** Problem to work on **
From the entries below, transcribe exactly the lines between the line holding "cubic AlAs (aluminum" and the line holding "theoretical band gap", inclusive; skip all other lines.
=== Data for processing ===
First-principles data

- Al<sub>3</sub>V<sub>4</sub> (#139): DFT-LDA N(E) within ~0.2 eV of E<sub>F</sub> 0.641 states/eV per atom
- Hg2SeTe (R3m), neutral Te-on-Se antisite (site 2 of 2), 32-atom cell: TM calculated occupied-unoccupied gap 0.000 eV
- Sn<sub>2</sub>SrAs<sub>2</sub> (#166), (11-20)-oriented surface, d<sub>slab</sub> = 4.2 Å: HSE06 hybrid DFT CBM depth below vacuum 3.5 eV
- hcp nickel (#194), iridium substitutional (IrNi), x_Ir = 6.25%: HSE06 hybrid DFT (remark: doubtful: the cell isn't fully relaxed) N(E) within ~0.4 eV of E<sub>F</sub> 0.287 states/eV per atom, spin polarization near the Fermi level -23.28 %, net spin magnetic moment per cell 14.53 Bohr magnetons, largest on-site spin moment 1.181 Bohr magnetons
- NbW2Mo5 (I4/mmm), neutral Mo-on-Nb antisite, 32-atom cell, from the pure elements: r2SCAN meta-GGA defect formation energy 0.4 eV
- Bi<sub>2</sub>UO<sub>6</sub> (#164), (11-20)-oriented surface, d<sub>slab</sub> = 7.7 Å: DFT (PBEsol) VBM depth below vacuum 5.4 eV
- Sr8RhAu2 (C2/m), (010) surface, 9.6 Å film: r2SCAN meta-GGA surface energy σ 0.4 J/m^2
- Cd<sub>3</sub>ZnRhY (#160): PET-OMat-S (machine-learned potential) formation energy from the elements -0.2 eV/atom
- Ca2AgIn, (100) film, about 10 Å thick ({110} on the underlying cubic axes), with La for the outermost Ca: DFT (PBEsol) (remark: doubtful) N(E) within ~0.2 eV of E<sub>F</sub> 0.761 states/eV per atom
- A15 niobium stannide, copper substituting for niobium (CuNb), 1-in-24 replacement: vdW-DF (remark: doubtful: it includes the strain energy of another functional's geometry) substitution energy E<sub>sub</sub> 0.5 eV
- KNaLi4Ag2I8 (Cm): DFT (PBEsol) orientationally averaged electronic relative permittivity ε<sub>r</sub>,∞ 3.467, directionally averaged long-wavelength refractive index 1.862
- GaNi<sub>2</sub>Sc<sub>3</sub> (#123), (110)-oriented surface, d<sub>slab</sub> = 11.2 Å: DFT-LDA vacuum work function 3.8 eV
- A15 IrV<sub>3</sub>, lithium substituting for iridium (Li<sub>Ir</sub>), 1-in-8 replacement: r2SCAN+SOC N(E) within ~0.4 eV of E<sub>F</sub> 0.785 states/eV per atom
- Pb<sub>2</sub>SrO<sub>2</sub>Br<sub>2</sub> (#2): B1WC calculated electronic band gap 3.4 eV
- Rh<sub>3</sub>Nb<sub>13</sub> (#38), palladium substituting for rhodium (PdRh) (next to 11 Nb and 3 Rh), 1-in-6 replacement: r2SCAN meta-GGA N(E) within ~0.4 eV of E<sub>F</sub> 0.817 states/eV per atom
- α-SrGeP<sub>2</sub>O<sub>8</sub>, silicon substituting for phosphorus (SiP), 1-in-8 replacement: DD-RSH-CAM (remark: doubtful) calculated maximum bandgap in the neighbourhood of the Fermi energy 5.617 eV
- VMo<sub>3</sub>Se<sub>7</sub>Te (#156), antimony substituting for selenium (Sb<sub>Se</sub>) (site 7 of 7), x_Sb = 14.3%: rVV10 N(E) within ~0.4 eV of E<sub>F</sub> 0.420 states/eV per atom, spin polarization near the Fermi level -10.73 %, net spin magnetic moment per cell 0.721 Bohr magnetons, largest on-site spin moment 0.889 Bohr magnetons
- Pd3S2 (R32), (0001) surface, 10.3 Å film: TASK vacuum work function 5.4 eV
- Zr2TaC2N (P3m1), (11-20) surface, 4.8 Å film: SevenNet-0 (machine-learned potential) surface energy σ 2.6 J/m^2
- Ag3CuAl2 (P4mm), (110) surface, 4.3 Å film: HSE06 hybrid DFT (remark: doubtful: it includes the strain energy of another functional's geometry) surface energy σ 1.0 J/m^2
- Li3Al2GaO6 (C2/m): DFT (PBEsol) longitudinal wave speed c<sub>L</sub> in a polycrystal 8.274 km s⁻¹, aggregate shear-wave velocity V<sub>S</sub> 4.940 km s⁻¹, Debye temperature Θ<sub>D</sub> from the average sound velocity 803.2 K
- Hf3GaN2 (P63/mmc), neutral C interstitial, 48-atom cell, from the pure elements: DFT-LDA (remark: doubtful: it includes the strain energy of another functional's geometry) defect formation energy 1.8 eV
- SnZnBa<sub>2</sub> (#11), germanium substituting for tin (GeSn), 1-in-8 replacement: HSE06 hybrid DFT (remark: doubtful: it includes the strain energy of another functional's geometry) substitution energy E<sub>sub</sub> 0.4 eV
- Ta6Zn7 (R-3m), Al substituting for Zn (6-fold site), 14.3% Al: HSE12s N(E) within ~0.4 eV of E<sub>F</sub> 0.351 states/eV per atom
===
=== Data for processing ===
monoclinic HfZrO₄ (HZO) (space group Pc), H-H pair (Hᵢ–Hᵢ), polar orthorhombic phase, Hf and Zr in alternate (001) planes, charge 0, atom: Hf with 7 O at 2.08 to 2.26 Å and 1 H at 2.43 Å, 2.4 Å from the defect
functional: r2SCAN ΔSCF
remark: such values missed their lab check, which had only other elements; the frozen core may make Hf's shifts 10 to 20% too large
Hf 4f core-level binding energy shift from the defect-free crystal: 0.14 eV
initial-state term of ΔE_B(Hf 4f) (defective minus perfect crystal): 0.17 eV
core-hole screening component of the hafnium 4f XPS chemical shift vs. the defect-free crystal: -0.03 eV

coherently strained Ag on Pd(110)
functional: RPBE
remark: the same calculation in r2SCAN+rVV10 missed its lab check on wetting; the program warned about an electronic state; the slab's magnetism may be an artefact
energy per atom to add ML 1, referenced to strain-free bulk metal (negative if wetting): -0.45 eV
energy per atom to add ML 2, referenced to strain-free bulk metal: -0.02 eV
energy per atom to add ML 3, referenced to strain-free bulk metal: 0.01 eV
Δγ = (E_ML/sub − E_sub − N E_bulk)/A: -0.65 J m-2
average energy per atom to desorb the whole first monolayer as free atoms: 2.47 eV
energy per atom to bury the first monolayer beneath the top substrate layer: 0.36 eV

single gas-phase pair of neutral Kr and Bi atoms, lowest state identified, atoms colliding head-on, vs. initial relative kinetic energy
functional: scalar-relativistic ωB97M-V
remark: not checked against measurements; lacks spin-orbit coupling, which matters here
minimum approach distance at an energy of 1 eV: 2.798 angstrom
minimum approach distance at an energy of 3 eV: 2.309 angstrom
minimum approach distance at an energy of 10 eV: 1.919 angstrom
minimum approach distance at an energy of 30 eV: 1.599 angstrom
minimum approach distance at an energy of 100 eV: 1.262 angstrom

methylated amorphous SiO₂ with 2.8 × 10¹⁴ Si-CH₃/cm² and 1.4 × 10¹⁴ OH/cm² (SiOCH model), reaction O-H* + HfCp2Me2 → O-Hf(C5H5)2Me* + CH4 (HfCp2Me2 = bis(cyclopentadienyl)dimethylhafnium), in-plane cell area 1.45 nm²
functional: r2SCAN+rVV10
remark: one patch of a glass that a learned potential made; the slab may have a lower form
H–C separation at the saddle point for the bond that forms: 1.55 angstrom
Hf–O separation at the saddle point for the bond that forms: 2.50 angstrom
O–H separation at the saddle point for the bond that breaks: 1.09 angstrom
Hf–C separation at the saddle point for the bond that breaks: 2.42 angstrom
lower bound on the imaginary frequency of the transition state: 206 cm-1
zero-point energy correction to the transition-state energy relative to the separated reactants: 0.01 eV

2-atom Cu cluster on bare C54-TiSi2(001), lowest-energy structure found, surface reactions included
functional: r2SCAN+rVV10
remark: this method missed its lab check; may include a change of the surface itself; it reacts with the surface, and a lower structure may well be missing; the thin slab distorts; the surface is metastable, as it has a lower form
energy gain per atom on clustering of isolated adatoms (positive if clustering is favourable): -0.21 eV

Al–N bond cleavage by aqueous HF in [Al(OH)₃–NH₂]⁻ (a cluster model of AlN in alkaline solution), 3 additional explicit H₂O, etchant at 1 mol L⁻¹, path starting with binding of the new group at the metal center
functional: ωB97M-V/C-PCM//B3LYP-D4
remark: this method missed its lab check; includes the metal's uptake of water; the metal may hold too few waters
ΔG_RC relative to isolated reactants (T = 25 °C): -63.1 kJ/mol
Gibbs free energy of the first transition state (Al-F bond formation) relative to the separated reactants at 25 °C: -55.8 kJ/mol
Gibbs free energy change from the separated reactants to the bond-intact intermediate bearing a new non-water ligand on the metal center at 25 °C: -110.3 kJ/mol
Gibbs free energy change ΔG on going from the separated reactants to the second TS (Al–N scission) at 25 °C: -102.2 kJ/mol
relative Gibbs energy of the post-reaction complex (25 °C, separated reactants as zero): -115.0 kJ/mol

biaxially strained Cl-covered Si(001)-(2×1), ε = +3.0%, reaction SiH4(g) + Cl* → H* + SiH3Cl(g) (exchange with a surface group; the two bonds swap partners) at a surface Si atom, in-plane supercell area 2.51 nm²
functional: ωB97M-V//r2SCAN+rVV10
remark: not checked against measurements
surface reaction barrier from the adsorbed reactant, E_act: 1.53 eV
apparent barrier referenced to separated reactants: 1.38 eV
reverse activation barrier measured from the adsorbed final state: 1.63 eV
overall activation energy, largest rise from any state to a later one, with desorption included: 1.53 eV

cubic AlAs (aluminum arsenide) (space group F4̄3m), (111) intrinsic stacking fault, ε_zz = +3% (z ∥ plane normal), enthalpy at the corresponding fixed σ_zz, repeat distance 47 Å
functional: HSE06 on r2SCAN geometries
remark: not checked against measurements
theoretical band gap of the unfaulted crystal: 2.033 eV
===
** Reply **
cubic AlAs (aluminum arsenide) (space group F4̄3m), (111) intrinsic stacking fault, ε_zz = +3% (z ∥ plane normal), enthalpy at the corresponding fixed σ_zz, repeat distance 47 Å
functional: HSE06 on r2SCAN geometries
remark: not checked against measurements
theoretical band gap of the unfaulted crystal: 2.033 eV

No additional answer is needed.